[Activity]
Only the lines from the first line of the records through the line containing "ML-r2SCAN+rVV10 predicts that SbP<sub>5</sub>" belong in the answer. Copy them exactly.

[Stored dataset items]

*** Begin section ***

ML-r²SCAN predicts that TlSrPO4 (P212121) has a lattice vibrational free energy at 50 K of 69 meV per atom.
ML-r²SCAN predicts that Ni3Ir (Pmm2) has an energy of the lowest plasmon mode of 19 eV.
ML-r²SCAN gives Hf5Ge4 (Pnma) an elastic tensor component C<sub>44</sub> of 82 GPa.
ML-r²SCAN predicts that YNiW<sub>4</sub> (Cmcm) has a universal anisotropy index A^U of 0.3.
ML-r²SCAN predicts that Gd(TeO3)F (P21/m) has a splitting between the top valence band and the next same-spin band of 0.03 eV.
ML-r2SCAN+rVV10 predicts that SbP<sub>5</sub> (Cm) has a hole eff. mass (c direction) of 0.4 m0.
ML-r2SCAN+rVV10 shifted to the HSE06 gap predicts that CaSnP<sub>2</sub> (I-42d) has a photon energy at which the direct absorption coefficient reaches 1 μm⁻¹ of 2.3 eV.
ML-r²SCAN gives Al<sub>4</sub>V<sub>9</sub>Ir<sub>4</sub> (Immm) a Re(ε) at 633 nm of 8.
ML-r²SCAN predicts that Tb<sub>21</sub>Al<sub>5</sub>CuNi<sub>4</sub> (P4mm) has an imaginary permittivity ε″ at 633 nm of 20.
ML-r2SCAN+U gives MnThO<sub>4</sub> (R-3m) a net magnetic moment μ of 0.00 Bohr magnetons per atom.
ML-r2SCAN+rVV10 predicts that MnHfS<sub>3</sub> (Pnma) (at 300 K) has a 50% thermal conductivity accumulation frequency of 39 1/cm.
ML-r²SCAN gives Sc<sub>2</sub>CaAlIr<sub>2</sub> (Ibam) an ε<sub>2</sub> at 0.5 eV excluding the intraband (Drude) term of 54.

*** End section ***

[Solution]
ML-r²SCAN predicts that TlSrPO4 (P212121) has a lattice vibrational free energy at 50 K of 69 meV per atom.
ML-r²SCAN predicts that Ni3Ir (Pmm2) has an energy of the lowest plasmon mode of 19 eV.
ML-r²SCAN gives Hf5Ge4 (Pnma) an elastic tensor component C<sub>44</sub> of 82 GPa.
ML-r²SCAN predicts that YNiW<sub>4</sub> (Cmcm) has a universal anisotropy index A^U of 0.3.
ML-r²SCAN predicts that Gd(TeO3)F (P21/m) has a splitting between the top valence band and the next same-spin band of 0.03 eV.
ML-r2SCAN+rVV10 predicts that SbP<sub>5</sub> (Cm) has a hole eff. mass (c direction) of 0.4 m0.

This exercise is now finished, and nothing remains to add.